# GOAL OF THE EXERCISE
In the listing below, find the line with "ML-r2SCAN run on Hf₃GaSi₉Os₁₂" and the line with "ML-r2SCAN run on cubic". Repeat those two lines and all lines between them exactly.

# RECORDS TO USE
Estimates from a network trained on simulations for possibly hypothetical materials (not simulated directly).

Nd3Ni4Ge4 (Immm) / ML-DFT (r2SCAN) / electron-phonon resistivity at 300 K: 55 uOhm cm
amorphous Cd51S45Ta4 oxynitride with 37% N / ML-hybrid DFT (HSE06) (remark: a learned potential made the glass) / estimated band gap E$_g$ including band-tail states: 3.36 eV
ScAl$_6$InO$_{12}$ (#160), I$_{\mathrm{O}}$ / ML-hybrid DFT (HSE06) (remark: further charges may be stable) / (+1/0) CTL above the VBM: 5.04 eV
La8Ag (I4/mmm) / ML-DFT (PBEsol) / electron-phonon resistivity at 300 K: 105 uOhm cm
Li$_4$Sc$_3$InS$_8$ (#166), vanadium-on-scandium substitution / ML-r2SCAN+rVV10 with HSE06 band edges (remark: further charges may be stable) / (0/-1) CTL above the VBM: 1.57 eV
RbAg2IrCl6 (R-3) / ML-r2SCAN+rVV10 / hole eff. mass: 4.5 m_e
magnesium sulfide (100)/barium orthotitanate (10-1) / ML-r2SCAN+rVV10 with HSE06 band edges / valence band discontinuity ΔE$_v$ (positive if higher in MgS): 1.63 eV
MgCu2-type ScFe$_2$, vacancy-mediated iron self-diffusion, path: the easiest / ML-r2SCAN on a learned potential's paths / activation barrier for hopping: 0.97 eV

* * *

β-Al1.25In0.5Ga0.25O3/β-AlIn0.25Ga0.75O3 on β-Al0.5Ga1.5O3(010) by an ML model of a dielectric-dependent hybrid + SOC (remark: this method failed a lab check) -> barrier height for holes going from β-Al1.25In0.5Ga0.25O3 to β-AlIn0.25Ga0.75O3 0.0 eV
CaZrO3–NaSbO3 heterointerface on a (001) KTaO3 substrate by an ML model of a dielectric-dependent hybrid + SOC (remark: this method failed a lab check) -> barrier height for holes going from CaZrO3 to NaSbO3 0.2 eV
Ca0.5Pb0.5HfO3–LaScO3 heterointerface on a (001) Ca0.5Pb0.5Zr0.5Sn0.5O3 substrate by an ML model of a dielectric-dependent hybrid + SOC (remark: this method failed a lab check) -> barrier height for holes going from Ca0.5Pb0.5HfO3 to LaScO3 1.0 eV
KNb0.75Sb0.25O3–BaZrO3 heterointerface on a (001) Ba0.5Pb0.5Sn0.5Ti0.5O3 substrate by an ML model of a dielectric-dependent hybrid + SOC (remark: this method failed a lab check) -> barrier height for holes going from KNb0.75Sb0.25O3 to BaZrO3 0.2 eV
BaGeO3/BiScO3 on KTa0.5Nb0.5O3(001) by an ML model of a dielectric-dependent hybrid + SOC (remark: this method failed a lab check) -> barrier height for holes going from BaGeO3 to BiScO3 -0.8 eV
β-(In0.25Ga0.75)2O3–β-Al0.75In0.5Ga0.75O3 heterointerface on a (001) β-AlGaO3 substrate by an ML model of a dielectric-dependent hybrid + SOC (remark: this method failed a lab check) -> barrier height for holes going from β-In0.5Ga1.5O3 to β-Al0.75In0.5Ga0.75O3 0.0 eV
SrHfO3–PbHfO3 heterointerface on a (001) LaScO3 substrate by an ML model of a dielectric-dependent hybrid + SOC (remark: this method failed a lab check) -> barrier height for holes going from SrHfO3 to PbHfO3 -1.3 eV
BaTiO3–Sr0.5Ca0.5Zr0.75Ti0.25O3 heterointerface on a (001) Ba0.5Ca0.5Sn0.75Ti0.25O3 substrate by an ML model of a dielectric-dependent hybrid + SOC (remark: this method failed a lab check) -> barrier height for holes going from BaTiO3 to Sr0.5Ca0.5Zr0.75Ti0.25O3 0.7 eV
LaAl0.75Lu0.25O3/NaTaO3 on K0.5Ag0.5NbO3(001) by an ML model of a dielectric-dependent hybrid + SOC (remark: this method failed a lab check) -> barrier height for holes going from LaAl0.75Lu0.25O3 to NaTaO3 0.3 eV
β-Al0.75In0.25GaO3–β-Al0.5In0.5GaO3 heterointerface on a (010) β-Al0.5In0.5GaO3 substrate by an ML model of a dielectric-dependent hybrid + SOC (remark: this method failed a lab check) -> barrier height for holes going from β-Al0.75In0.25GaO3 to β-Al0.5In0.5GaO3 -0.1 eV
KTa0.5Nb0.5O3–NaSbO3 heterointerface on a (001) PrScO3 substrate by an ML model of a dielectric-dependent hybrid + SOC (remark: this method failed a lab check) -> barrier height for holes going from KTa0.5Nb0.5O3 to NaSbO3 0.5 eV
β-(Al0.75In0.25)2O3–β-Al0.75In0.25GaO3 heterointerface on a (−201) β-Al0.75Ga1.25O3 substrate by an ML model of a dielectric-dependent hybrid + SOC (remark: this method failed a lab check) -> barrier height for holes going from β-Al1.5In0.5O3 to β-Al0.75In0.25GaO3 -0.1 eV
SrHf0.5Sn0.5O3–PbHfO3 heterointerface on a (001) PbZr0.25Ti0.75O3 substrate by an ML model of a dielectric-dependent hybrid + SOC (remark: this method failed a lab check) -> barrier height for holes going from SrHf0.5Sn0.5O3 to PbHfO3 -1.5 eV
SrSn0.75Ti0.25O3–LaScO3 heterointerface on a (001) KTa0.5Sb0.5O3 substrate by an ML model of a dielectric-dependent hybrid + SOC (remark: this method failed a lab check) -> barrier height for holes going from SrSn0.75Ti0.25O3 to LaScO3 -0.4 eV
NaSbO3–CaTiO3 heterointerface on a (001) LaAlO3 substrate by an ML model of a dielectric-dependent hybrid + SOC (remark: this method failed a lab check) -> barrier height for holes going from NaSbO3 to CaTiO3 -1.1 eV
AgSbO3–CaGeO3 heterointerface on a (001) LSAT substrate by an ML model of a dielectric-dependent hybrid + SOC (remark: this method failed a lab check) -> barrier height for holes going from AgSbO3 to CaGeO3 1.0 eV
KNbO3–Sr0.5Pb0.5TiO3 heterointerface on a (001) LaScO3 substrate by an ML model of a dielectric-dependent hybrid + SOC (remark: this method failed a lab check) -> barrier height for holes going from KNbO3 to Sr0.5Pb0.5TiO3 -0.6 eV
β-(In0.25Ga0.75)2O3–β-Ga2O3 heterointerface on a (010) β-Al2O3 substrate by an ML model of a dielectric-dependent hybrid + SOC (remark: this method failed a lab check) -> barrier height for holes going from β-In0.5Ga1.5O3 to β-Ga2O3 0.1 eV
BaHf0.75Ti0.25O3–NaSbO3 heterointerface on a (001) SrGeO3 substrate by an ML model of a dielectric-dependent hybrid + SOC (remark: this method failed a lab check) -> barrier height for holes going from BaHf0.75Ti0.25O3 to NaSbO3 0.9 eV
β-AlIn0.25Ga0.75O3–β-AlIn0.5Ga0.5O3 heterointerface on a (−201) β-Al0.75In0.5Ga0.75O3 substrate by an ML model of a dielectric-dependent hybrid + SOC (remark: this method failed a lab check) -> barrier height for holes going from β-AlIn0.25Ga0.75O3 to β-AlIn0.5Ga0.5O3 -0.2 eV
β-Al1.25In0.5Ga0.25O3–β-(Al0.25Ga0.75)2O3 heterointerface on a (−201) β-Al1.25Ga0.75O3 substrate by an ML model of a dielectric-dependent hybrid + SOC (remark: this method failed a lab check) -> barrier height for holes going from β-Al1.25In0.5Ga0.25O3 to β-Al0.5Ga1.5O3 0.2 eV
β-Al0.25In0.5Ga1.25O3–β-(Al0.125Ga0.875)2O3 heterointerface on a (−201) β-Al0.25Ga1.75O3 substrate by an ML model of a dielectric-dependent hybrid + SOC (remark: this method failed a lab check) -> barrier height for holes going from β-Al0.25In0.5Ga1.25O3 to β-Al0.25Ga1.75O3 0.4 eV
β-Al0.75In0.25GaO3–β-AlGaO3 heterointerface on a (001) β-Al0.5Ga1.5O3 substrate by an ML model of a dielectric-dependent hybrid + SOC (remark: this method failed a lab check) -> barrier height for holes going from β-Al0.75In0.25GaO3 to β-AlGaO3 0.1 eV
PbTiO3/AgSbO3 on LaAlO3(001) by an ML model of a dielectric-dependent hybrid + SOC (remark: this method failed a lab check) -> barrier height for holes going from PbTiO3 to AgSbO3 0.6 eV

==

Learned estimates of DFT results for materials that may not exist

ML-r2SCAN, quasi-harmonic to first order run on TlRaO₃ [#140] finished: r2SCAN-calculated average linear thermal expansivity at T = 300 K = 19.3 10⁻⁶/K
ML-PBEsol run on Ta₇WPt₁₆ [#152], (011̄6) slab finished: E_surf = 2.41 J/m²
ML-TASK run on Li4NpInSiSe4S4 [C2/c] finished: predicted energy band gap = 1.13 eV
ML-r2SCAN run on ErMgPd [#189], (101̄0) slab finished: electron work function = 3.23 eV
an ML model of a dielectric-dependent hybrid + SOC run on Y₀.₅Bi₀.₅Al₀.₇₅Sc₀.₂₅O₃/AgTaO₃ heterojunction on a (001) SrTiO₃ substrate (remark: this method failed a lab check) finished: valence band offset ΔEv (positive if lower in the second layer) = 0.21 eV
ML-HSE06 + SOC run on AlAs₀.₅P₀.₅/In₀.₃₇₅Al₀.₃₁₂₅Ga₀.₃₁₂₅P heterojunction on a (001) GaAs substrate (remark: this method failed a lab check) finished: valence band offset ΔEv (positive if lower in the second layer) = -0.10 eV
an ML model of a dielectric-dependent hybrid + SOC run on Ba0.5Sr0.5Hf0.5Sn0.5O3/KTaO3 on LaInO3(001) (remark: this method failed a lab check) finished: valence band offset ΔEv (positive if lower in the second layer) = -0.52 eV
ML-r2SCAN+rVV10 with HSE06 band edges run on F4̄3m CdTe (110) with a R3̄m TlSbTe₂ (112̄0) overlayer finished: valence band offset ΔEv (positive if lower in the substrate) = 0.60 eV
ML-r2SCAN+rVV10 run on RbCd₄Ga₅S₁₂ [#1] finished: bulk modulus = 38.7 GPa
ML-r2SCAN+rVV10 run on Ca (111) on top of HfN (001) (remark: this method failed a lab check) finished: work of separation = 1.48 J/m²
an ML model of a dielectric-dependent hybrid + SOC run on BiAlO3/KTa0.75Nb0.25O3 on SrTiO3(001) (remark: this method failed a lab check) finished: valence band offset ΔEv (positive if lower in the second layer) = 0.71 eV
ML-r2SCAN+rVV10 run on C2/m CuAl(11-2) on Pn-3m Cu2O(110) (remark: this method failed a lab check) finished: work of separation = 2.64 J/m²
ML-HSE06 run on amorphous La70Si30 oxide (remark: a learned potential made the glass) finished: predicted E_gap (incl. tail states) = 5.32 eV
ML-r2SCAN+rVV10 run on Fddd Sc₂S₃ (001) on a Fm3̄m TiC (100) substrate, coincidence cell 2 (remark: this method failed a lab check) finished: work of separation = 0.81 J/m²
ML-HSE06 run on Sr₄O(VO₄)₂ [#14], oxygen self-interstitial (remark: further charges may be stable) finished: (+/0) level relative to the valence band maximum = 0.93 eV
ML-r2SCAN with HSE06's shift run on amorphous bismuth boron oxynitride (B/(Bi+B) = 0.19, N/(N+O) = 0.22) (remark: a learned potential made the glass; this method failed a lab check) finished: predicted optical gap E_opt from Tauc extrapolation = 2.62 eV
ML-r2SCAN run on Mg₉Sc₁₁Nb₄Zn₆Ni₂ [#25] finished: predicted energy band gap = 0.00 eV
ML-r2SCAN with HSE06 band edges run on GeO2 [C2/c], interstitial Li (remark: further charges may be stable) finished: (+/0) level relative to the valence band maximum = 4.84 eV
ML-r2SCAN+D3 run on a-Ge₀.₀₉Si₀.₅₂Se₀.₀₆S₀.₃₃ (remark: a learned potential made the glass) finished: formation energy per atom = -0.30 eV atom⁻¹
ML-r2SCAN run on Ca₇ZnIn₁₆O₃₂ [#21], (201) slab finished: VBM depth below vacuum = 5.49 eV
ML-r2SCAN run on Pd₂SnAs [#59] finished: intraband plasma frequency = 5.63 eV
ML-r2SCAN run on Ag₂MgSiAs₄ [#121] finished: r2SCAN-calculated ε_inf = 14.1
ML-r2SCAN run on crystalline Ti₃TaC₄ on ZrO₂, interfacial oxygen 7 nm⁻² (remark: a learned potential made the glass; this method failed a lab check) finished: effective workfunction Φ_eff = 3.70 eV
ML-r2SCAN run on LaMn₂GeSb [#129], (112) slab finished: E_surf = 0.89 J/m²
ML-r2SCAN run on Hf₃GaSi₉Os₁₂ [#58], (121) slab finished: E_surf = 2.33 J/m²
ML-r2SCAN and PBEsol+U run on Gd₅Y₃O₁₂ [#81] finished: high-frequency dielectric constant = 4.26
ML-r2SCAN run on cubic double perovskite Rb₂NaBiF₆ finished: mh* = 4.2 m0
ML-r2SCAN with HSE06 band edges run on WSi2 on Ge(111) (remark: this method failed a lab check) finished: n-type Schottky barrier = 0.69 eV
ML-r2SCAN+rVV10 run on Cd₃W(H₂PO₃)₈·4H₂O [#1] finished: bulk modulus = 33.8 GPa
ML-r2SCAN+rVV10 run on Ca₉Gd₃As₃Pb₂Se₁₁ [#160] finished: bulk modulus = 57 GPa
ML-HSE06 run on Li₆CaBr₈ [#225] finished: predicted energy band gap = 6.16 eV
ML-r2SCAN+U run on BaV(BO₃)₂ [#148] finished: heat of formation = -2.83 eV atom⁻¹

# YOUR RESPONSE
ML-r2SCAN run on Hf₃GaSi₉Os₁₂ [#58], (121) slab finished: E_surf = 2.33 J/m²
ML-r2SCAN and PBEsol+U run on Gd₅Y₃O₁₂ [#81] finished: high-frequency dielectric constant = 4.26
ML-r2SCAN run on cubic double perovskite Rb₂NaBiF₆ finished: mh* = 4.2 m0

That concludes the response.